_TASK DIRECTIONS:_
Copy exactly the lines from the start of the data below through the one that carries "O 2.799 2.19 16.808", and only those.

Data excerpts
_ _ _ _

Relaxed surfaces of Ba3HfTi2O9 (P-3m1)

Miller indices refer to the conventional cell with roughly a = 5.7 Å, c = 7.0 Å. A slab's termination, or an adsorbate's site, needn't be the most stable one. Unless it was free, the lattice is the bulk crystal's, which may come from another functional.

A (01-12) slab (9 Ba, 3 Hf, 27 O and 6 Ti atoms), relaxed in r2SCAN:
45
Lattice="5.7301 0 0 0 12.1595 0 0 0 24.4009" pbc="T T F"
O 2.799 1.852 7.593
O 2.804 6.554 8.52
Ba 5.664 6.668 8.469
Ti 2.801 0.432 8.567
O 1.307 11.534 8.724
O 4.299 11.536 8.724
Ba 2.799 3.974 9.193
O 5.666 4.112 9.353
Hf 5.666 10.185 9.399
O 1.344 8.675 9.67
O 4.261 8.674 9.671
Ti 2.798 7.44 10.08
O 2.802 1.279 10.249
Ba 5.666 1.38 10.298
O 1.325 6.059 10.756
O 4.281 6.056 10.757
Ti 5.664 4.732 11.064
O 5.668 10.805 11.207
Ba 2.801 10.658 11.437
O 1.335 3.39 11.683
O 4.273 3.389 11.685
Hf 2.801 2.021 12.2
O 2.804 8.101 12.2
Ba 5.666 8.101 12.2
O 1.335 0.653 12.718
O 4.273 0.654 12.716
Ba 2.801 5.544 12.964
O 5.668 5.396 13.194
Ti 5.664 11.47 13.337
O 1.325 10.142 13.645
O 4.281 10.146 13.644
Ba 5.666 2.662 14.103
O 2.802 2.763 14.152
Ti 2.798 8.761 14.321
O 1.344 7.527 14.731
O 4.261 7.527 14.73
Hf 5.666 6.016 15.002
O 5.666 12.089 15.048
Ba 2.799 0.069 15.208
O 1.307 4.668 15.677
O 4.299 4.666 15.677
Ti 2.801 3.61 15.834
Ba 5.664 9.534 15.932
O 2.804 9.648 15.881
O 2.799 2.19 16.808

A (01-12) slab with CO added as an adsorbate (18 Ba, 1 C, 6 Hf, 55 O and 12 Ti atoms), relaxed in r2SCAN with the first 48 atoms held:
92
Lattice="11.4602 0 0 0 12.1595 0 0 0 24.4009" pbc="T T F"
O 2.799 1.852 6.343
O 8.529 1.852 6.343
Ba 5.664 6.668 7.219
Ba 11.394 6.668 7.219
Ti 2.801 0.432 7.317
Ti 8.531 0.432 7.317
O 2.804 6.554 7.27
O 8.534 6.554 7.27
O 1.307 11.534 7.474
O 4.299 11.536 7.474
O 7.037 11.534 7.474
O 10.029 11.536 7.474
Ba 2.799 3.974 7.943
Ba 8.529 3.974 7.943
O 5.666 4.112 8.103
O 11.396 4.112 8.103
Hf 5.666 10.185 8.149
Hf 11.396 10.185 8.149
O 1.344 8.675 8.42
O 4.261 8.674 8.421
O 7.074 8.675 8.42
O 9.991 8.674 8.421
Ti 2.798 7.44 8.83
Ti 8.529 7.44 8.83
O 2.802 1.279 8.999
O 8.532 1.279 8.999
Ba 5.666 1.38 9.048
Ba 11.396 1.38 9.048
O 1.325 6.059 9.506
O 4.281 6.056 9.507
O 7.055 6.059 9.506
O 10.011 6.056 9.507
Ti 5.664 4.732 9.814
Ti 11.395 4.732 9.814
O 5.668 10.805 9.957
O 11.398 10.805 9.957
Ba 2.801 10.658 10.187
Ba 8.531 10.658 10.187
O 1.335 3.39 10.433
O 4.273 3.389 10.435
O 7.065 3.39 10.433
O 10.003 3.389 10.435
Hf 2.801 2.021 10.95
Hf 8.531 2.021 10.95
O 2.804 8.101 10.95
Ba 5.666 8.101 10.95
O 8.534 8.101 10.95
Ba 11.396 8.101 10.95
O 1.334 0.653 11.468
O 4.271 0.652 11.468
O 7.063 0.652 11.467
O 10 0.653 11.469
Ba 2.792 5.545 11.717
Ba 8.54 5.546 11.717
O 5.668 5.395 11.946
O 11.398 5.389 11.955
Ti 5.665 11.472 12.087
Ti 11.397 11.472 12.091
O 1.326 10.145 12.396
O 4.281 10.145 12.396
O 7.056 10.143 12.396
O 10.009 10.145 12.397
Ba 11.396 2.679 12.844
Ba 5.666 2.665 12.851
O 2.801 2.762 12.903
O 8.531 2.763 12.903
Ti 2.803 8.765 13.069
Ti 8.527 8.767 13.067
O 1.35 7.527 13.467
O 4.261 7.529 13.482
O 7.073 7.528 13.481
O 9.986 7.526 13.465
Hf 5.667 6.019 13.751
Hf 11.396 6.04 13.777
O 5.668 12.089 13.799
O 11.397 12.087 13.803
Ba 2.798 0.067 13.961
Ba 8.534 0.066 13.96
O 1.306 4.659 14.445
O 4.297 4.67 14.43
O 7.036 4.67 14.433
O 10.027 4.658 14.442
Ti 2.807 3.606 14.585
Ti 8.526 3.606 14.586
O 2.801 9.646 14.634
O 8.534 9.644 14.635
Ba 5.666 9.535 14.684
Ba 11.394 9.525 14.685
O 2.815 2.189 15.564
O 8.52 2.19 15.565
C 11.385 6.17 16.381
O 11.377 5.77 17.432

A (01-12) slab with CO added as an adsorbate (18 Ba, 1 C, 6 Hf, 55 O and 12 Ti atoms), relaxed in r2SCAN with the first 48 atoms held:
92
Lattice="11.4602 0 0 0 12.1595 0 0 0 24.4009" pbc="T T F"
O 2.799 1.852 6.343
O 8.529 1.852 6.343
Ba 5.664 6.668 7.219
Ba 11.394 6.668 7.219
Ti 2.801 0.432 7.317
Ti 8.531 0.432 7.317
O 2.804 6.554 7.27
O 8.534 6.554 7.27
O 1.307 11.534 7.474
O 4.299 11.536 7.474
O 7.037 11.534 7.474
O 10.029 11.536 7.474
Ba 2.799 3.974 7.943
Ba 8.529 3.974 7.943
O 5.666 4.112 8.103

_ _ _ _

_RESPONSE:_
Relaxed surfaces of Ba3HfTi2O9 (P-3m1)

Miller indices refer to the conventional cell with roughly a = 5.7 Å, c = 7.0 Å. A slab's termination, or an adsorbate's site, needn't be the most stable one. Unless it was free, the lattice is the bulk crystal's, which may come from another functional.

A (01-12) slab (9 Ba, 3 Hf, 27 O and 6 Ti atoms), relaxed in r2SCAN:
45
Lattice="5.7301 0 0 0 12.1595 0 0 0 24.4009" pbc="T T F"
O 2.799 1.852 7.593
O 2.804 6.554 8.52
Ba 5.664 6.668 8.469
Ti 2.801 0.432 8.567
O 1.307 11.534 8.724
O 4.299 11.536 8.724
Ba 2.799 3.974 9.193
O 5.666 4.112 9.353
Hf 5.666 10.185 9.399
O 1.344 8.675 9.67
O 4.261 8.674 9.671
Ti 2.798 7.44 10.08
O 2.802 1.279 10.249
Ba 5.666 1.38 10.298
O 1.325 6.059 10.756
O 4.281 6.056 10.757
Ti 5.664 4.732 11.064
O 5.668 10.805 11.207
Ba 2.801 10.658 11.437
O 1.335 3.39 11.683
O 4.273 3.389 11.685
Hf 2.801 2.021 12.2
O 2.804 8.101 12.2
Ba 5.666 8.101 12.2
O 1.335 0.653 12.718
O 4.273 0.654 12.716
Ba 2.801 5.544 12.964
O 5.668 5.396 13.194
Ti 5.664 11.47 13.337
O 1.325 10.142 13.645
O 4.281 10.146 13.644
Ba 5.666 2.662 14.103
O 2.802 2.763 14.152
Ti 2.798 8.761 14.321
O 1.344 7.527 14.731
O 4.261 7.527 14.73
Hf 5.666 6.016 15.002
O 5.666 12.089 15.048
Ba 2.799 0.069 15.208
O 1.307 4.668 15.677
O 4.299 4.666 15.677
Ti 2.801 3.61 15.834
Ba 5.664 9.534 15.932
O 2.804 9.648 15.881
O 2.799 2.19 16.808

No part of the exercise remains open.